== Problem statement ==
In the listing below, find every line with the string "groups" and pull it out.

== Provided material ==
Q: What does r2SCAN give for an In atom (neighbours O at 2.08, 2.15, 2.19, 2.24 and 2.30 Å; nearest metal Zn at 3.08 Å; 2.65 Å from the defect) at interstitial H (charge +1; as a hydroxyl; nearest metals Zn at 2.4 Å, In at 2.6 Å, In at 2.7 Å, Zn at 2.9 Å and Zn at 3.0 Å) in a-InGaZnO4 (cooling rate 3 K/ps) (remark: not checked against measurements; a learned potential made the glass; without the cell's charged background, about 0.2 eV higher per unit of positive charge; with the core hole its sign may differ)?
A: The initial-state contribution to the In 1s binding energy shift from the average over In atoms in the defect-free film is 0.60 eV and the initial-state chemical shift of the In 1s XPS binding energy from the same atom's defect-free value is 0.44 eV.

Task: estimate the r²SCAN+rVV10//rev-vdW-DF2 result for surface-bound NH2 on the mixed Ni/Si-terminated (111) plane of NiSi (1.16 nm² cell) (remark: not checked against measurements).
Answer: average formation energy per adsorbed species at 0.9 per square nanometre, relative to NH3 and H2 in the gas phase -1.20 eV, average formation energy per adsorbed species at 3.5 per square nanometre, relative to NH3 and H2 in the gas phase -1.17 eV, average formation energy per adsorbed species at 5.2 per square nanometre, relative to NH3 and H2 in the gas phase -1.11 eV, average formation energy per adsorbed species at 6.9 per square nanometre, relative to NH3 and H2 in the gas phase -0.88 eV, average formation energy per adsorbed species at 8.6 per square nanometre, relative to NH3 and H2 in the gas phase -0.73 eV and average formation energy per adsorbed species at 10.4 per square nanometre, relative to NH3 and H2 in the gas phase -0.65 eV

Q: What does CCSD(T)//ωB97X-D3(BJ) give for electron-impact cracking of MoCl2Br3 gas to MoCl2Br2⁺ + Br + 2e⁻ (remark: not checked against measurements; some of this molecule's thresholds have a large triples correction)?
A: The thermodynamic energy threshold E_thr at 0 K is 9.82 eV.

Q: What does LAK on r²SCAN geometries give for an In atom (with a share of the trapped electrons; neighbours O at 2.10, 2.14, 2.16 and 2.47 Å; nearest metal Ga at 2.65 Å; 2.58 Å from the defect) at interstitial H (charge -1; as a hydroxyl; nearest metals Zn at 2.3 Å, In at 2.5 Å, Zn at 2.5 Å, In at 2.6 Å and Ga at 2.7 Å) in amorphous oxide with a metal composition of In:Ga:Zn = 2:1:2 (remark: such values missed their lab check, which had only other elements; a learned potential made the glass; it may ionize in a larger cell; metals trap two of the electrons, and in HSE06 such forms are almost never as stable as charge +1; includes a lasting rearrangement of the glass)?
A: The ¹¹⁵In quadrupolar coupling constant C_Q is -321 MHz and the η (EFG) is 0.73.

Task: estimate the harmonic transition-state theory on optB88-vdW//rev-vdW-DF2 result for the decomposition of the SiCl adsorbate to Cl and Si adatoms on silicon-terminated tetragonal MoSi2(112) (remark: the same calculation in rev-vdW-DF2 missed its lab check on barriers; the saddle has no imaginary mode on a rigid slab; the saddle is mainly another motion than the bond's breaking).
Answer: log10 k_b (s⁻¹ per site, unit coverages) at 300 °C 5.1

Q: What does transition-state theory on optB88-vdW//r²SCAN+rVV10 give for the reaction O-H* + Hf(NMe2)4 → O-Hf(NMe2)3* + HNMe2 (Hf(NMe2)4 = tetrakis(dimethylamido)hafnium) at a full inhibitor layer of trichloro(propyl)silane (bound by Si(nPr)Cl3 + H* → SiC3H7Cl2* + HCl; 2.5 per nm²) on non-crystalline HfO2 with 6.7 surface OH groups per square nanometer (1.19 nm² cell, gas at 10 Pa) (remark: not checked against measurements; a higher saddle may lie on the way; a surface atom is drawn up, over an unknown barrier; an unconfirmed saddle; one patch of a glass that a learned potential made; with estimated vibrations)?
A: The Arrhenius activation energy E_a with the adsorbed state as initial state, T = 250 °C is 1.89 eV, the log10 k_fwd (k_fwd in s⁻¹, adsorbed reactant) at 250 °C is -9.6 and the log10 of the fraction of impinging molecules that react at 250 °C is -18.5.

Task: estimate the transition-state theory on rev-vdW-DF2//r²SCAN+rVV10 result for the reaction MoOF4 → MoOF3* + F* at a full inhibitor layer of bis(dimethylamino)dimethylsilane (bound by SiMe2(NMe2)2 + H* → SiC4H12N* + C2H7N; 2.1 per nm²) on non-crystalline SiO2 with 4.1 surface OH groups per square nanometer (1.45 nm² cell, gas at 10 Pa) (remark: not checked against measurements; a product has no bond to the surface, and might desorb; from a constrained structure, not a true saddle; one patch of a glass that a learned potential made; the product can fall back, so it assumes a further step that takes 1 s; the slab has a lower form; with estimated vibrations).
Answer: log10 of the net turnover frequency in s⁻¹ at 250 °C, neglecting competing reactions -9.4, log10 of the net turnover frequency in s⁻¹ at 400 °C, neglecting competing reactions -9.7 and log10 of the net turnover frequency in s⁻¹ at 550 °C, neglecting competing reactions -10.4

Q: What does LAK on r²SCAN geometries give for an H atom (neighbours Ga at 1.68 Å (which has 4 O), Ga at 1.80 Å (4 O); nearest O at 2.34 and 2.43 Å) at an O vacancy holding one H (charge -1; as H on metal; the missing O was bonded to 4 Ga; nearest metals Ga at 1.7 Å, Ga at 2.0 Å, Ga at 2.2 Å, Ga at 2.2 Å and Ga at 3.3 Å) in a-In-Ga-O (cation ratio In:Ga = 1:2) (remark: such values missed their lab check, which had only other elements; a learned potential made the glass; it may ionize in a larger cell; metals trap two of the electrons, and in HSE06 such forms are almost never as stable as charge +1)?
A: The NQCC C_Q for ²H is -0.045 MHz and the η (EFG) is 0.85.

== The answer ==
Q: What does transition-state theory on optB88-vdW//r²SCAN+rVV10 give for the reaction O-H* + Hf(NMe2)4 → O-Hf(NMe2)3* + HNMe2 (Hf(NMe2)4 = tetrakis(dimethylamido)hafnium) at a full inhibitor layer of trichloro(propyl)silane (bound by Si(nPr)Cl3 + H* → SiC3H7Cl2* + HCl; 2.5 per nm²) on non-crystalline HfO2 with 6.7 surface OH groups per square nanometer (1.19 nm² cell, gas at 10 Pa) (remark: not checked against measurements; a higher saddle may lie on the way; a surface atom is drawn up, over an unknown barrier; an unconfirmed saddle; one patch of a glass that a learned potential made; with estimated vibrations)?
Task: estimate the transition-state theory on rev-vdW-DF2//r²SCAN+rVV10 result for the reaction MoOF4 → MoOF3* + F* at a full inhibitor layer of bis(dimethylamino)dimethylsilane (bound by SiMe2(NMe2)2 + H* → SiC4H12N* + C2H7N; 2.1 per nm²) on non-crystalline SiO2 with 4.1 surface OH groups per square nanometer (1.45 nm² cell, gas at 10 Pa) (remark: not checked against measurements; a product has no bond to the surface, and might desorb; from a constrained structure, not a true saddle; one patch of a glass that a learned potential made; the product can fall back, so it assumes a further step that takes 1 s; the slab has a lower form; with estimated vibrations).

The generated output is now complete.